§ **Action item**:
Starting at the top of the listing below, copy each line exactly, stopping after the line that contains "O 2.723 1.651 7.91".

——————————

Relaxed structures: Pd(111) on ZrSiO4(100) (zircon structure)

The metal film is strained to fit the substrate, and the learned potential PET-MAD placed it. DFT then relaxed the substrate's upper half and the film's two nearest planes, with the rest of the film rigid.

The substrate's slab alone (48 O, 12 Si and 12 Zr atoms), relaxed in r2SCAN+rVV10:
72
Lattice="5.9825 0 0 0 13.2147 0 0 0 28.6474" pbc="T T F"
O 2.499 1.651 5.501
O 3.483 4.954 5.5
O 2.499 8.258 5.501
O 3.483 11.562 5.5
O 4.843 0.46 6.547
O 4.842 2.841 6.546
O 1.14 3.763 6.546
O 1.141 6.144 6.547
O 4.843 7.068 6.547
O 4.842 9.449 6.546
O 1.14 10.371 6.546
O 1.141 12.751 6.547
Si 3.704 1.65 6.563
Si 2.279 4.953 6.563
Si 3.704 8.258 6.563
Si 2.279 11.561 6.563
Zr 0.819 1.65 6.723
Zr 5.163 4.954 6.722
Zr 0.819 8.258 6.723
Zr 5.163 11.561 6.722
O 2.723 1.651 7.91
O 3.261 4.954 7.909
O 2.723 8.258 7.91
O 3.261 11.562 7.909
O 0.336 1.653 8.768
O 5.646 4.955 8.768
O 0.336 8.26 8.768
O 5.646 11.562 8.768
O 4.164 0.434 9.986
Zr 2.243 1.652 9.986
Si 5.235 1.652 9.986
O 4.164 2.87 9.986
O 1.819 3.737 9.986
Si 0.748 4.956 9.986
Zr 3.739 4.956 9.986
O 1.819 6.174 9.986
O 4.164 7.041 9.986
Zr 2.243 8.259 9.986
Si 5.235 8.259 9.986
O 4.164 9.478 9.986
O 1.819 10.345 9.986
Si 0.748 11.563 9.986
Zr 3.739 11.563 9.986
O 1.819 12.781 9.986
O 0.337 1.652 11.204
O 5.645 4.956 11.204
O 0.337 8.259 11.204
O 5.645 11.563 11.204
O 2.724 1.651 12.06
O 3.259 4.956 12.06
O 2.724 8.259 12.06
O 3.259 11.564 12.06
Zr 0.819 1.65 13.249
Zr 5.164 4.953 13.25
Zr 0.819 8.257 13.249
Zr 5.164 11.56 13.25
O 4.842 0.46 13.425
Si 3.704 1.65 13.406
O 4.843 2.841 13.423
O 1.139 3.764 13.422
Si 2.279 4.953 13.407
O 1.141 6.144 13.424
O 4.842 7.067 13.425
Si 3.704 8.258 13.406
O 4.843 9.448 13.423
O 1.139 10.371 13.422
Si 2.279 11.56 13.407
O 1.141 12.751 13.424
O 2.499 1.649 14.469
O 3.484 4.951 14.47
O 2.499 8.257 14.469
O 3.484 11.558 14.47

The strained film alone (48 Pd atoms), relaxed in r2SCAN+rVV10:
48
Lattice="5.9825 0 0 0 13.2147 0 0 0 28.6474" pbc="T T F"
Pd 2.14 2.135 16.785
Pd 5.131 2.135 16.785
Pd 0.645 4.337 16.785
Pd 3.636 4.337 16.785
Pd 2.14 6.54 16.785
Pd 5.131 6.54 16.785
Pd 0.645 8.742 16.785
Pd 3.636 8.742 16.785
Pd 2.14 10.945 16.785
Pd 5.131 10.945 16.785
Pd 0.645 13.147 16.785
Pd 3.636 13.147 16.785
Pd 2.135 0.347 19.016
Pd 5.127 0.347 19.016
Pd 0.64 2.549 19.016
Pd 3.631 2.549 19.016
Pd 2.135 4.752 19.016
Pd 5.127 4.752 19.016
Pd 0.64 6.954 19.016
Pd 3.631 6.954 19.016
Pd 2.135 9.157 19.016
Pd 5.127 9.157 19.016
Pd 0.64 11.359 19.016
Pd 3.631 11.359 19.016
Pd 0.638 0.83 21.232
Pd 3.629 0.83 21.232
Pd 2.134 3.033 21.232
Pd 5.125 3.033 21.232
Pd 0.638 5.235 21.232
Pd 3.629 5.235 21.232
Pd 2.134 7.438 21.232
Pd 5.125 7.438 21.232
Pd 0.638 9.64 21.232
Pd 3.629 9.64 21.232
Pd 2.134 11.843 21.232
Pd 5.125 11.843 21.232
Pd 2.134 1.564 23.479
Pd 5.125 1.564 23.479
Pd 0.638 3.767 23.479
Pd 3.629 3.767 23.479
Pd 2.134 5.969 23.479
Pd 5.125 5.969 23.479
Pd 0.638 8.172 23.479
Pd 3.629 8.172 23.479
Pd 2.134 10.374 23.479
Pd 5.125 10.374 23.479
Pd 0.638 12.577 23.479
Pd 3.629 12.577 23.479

——————————

§ **Solution for this task**:
Relaxed structures: Pd(111) on ZrSiO4(100) (zircon structure)

The metal film is strained to fit the substrate, and the learned potential PET-MAD placed it. DFT then relaxed the substrate's upper half and the film's two nearest planes, with the rest of the film rigid.

The substrate's slab alone (48 O, 12 Si and 12 Zr atoms), relaxed in r2SCAN+rVV10:
72
Lattice="5.9825 0 0 0 13.2147 0 0 0 28.6474" pbc="T T F"
O 2.499 1.651 5.501
O 3.483 4.954 5.5
O 2.499 8.258 5.501
O 3.483 11.562 5.5
O 4.843 0.46 6.547
O 4.842 2.841 6.546
O 1.14 3.763 6.546
O 1.141 6.144 6.547
O 4.843 7.068 6.547
O 4.842 9.449 6.546
O 1.14 10.371 6.546
O 1.141 12.751 6.547
Si 3.704 1.65 6.563
Si 2.279 4.953 6.563
Si 3.704 8.258 6.563
Si 2.279 11.561 6.563
Zr 0.819 1.65 6.723
Zr 5.163 4.954 6.722
Zr 0.819 8.258 6.723
Zr 5.163 11.561 6.722
O 2.723 1.651 7.91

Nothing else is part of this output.